§ **Exercise prompt**: Print nothing except the lines of the listing below from the line with "modulus 70 GPa" to the line with "barrier 2.05 eV", each exactly as written, both ends included.

§ **Records for processing**:
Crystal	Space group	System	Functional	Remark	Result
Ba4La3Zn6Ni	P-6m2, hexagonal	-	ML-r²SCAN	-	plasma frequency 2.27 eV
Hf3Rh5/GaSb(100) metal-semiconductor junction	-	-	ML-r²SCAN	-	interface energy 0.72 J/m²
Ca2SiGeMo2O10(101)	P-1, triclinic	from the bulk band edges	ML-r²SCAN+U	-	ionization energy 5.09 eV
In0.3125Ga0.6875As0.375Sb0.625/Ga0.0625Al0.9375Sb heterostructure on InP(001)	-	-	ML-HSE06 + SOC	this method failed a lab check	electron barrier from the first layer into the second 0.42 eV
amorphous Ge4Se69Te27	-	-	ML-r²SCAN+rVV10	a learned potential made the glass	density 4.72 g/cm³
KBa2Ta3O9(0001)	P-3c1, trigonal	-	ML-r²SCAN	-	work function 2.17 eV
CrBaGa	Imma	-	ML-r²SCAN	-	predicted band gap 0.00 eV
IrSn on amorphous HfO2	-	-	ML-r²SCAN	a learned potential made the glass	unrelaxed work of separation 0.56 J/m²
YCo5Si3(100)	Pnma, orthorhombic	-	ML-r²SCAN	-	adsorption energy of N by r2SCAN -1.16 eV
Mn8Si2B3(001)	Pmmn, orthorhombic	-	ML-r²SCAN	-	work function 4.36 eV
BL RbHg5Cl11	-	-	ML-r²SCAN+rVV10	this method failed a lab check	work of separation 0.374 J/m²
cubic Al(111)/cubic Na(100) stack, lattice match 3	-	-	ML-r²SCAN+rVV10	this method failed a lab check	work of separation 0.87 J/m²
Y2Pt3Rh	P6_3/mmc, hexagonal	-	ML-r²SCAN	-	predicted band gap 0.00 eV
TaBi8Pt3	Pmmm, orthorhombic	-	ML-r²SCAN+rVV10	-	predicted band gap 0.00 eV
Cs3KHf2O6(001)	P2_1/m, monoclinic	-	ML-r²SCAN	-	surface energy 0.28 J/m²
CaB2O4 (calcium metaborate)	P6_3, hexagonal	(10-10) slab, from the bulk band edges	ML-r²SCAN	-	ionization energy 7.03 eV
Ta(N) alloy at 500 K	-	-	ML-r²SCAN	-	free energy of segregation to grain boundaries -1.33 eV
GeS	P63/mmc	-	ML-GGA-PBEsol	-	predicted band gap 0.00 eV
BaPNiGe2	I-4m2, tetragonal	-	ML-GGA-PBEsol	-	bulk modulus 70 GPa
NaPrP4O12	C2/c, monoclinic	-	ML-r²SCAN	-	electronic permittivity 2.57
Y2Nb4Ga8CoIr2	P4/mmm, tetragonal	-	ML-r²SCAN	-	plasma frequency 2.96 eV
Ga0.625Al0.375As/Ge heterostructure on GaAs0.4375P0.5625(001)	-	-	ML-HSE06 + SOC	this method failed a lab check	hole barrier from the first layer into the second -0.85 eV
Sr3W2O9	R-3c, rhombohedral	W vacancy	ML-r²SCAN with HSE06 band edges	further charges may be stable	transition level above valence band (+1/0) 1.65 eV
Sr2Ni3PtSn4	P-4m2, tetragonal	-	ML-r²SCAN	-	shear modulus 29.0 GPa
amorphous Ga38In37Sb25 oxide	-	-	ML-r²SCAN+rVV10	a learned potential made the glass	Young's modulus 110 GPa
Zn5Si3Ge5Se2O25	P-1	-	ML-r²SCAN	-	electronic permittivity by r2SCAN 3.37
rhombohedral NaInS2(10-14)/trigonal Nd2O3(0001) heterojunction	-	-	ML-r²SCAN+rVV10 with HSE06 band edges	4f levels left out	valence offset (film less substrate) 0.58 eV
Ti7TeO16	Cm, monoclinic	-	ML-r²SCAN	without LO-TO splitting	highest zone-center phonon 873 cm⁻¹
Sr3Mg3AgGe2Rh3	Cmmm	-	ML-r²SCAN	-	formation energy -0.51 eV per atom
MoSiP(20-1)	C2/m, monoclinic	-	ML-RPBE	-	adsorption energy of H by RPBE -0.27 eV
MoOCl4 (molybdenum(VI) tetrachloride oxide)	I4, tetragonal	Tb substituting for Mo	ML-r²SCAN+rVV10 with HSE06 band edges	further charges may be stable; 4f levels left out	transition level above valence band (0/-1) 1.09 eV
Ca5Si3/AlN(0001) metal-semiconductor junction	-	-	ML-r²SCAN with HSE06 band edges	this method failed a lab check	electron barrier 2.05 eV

---

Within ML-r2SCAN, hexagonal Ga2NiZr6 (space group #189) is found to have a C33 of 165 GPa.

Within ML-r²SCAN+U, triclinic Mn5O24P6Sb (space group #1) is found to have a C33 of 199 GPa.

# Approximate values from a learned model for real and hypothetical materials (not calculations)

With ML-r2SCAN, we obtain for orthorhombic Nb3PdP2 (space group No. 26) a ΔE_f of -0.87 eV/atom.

...

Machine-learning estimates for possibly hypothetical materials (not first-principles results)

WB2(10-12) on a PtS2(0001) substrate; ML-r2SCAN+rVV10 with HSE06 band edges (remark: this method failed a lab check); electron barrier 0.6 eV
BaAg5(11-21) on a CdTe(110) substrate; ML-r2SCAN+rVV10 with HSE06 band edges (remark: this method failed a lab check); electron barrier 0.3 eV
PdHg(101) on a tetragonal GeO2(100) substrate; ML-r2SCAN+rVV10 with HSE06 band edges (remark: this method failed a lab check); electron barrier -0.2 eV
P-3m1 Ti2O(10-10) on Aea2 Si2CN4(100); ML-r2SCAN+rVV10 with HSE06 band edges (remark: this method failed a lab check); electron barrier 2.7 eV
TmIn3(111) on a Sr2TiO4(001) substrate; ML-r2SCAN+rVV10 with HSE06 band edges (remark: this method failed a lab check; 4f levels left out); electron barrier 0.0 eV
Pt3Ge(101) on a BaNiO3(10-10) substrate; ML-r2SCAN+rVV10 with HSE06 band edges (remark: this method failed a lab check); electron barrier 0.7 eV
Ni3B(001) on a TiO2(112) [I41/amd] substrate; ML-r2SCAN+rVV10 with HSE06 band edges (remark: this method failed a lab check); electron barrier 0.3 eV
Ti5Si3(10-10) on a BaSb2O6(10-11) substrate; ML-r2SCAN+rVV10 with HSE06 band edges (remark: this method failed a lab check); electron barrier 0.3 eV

§ **Exercise output**:
BaPNiGe2	I-4m2, tetragonal	-	ML-GGA-PBEsol	-	bulk modulus 70 GPa
NaPrP4O12	C2/c, monoclinic	-	ML-r²SCAN	-	electronic permittivity 2.57
Y2Nb4Ga8CoIr2	P4/mmm, tetragonal	-	ML-r²SCAN	-	plasma frequency 2.96 eV
Ga0.625Al0.375As/Ge heterostructure on GaAs0.4375P0.5625(001)	-	-	ML-HSE06 + SOC	this method failed a lab check	hole barrier from the first layer into the second -0.85 eV
Sr3W2O9	R-3c, rhombohedral	W vacancy	ML-r²SCAN with HSE06 band edges	further charges may be stable	transition level above valence band (+1/0) 1.65 eV
Sr2Ni3PtSn4	P-4m2, tetragonal	-	ML-r²SCAN	-	shear modulus 29.0 GPa
amorphous Ga38In37Sb25 oxide	-	-	ML-r²SCAN+rVV10	a learned potential made the glass	Young's modulus 110 GPa
Zn5Si3Ge5Se2O25	P-1	-	ML-r²SCAN	-	electronic permittivity by r2SCAN 3.37
rhombohedral NaInS2(10-14)/trigonal Nd2O3(0001) heterojunction	-	-	ML-r²SCAN+rVV10 with HSE06 band edges	4f levels left out	valence offset (film less substrate) 0.58 eV
Ti7TeO16	Cm, monoclinic	-	ML-r²SCAN	without LO-TO splitting	highest zone-center phonon 873 cm⁻¹
Sr3Mg3AgGe2Rh3	Cmmm	-	ML-r²SCAN	-	formation energy -0.51 eV per atom
MoSiP(20-1)	C2/m, monoclinic	-	ML-RPBE	-	adsorption energy of H by RPBE -0.27 eV
MoOCl4 (molybdenum(VI) tetrachloride oxide)	I4, tetragonal	Tb substituting for Mo	ML-r²SCAN+rVV10 with HSE06 band edges	further charges may be stable; 4f levels left out	transition level above valence band (0/-1) 1.09 eV
Ca5Si3/AlN(0001) metal-semiconductor junction	-	-	ML-r²SCAN with HSE06 band edges	this method failed a lab check	electron barrier 2.05 eV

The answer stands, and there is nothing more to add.